Work task: Would you give the number of lines in the entries that contain the word "plane"? Nothing else is needed.

(Dataset entries)
DFT results

We ran r2SCAN meta-GGA on the (20-1) face of La<sub>2</sub>Fe<sub>2</sub>Si<sub>2</sub>C (C2/m) (outermost layer Si, subsurface Fe) and found that its work function φ is 4.44 eV.

We ran r2SCAN meta-GGA on the (100) surface of LaCoSi3 (I4mm) (ending in LaCoSi3 over LaCoSi3) and found that its work function φ is 3.85 eV.

We ran r2SCAN meta-GGA on the (100) face of RuSbAs (Pmn2<sub>1</sub>) (outermost layer a half-occupied layer of RuSbAs, subsurface RuSbAs) and found that its work function φ is 4.59 eV.

We ran r2SCAN meta-GGA on the (01-15) face of Fe<sub>2</sub>Co<sub>2</sub>Ge (R-3m) (outermost layer Fe<sub>2</sub>Co<sub>2</sub>Ge, subsurface Fe<sub>2</sub>Co<sub>2</sub>Ge) and found that its work function φ is 4.72 eV.

When the (01-15) face of Hf<sub>2</sub>Ru<sub>3</sub>Sb<sub>2</sub> (R3m) (outermost layer Hf, subsurface Ru and Sb) is calculated with r2SCAN meta-GGA, the work function φ is 3.63 eV.

We ran r2SCAN meta-GGA on the (111) surface of ScZr3N (Pm-3m) (ending in half a plane of N over ScZr3) and found that its work function φ is 4.10 eV.

We ran r²SCAN+rVV10 on the (10-10) surface of Ca5As3 (P63/mcm) (ending in CaAs over Ca) and found that its work function φ is 2.58 eV.

When the (011) face of BaMgInAl<sub>2</sub> (Imm2) (outermost layer a half-occupied layer of Ba, subsurface Al) is calculated with r2SCAN meta-GGA, the work function φ is 2.52 eV.

When the (11-21) surface of WNiP (P-62m) (ending in NiP over W) is calculated with r2SCAN meta-GGA, the work function φ is 4.73 eV.

We ran r2SCAN meta-GGA on the (101) face of Ti<sub>8</sub>N<sub>5</sub> (P-4m2) (outermost layer 2 Ti, subsurface Ti<sub>2</sub>N<sub>2</sub>) and found that its work function φ is 2.95 eV.

When the (10-11) face of Mg<sub>2</sub>Ni<sub>3</sub>Ga (R-3m) (outermost layer Ni<sub>2</sub>Ga, subsurface Mg) is calculated with r2SCAN meta-GGA, the work function φ is 4.75 eV.

We ran r2SCAN meta-GGA on the (010) face of ScNiGa<sub>2</sub> (Cmcm) (outermost layer Sc, subsurface 2 Ga) and found that its work function φ is 3.45 eV.

When the (100) face of YScAl<sub>4</sub> (F-43m) (outermost layer a half-occupied layer of Y, subsurface 2 Al) is calculated with r2SCAN meta-GGA, the work function φ is 3.24 eV.

When the (100) face of rock-salt YTe (Fm-3m) (outermost layer YTe, subsurface YTe) is calculated with r²SCAN+rVV10, the work function φ is 3.27 eV.

We ran r2SCAN meta-GGA on the (110) face of Nb<sub>5</sub>Te<sub>4</sub> (I4/m) (outermost layer Te, subsurface Nb) and found that its work function φ is 3.85 eV.

When the (001) surface of Pt2Al (Pnma) (ending in Pt over Al) is calculated with r2SCAN meta-GGA, the work function φ is 4.83 eV.

We ran r2SCAN meta-GGA on the (010) face of Ba<sub>8</sub>Pt<sub>5</sub> (Amm2) (outermost layer Pt, subsurface Ba) and found that its work function φ is 2.20 eV.

We ran r2SCAN meta-GGA on the (100) face of Pt<sub>3</sub>In<sub>7</sub> (Im-3m) (outermost layer PtIn<sub>2</sub> (out of PtIn<sub>4</sub>), subsurface Pt<sub>4</sub>In<sub>4</sub>) and found that its work function φ is 4.09 eV.

We ran r²SCAN+rVV10 on the (001) face of SbTeSe<sub>3</sub> (P2<sub>1</sub>/m) (outermost layer Se, subsurface Se and Sb) and found that its work function φ is 5.53 eV.

We ran r2SCAN meta-GGA on the (001) face of rutile NbO<sub>2</sub> (outermost layer a half-occupied layer of NbO<sub>2</sub>, subsurface NbO<sub>2</sub>) and found that its work function φ is 3.35 eV.

We ran r2SCAN meta-GGA on the (11-1) face of Ca<sub>2</sub>Fe<sub>7</sub>O<sub>11</sub> (C2/m) (outermost layer O, subsurface FeO) and found that its work function φ is 4.74 eV.

We ran r2SCAN meta-GGA on the (10-11) face of Ba<sub>2</sub>CaPt<sub>7</sub>B<sub>2</sub> (R-3m) (outermost layer a half-occupied layer of Pt, subsurface Ba) and found that its work function φ is 2.65 eV.

We ran r²SCAN+rVV10 on the (101) face of AgIn<sub>2</sub>AsSe<sub>2</sub> (I-4m2) (outermost layer As, subsurface In) and found that its work function φ is 5.53 eV.

When the (11-20) face of hexagonal ScRuSi (outermost layer Ru, subsurface 2 Sc) is calculated with r2SCAN meta-GGA, the work function φ is 3.69 eV.

When the (011) face of Pt<sub>3</sub>Si (Pnma) (outermost layer Pt, subsurface PtSi) is calculated with r2SCAN meta-GGA, the work function φ is 5.37 eV.

When the (101) face of GdFe<sub>2</sub>Si<sub>2</sub> (I4/mmm) (outermost layer a half-occupied layer of Gd, subsurface Fe) is calculated with r2SCAN meta-GGA, the work function φ is 3.05 eV.

We ran r2SCAN meta-GGA on the (100) surface of Co8Zn (I4/mmm) (ending in Co2Zn over 3 Co) and found that its work function φ is 4.33 eV.

We ran r2SCAN meta-GGA on the (111) face of lacunar spinel GaNb<sub>4</sub>S<sub>8</sub> (outermost layer Nb, subsurface 3 S) and found that its work function φ is 3.19 eV.

We ran r²SCAN+rVV10 on the (100) face of Ba<sub>12</sub>Ga<sub>3</sub>O<sub>4</sub> (Im-3) (outermost layer Ba<sub>4</sub>Ga<sub>3</sub>, subsurface 2 Ba) and found that its work function φ is 2.51 eV.

We ran r2SCAN meta-GGA on the (011) surface of MnFeAl12 (Amm2) (ending in 2 Al over 2 Al, Al and Fe) and found that its work function φ is 4.21 eV.

We ran r2SCAN meta-GGA on the (110) face of V<sub>8</sub>N (P4<sub>2</sub>/mnm) (outermost layer a half-occupied layer of V, subsurface 2 V) and found that its work function φ is 3.69 eV.

When the (0001) surface of EuAuSb (P63/mmc) (ending in half a plane of Eu over AuSb) is calculated with r²SCAN+rVV10, the work function φ is 1.94 eV.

Task answer: 2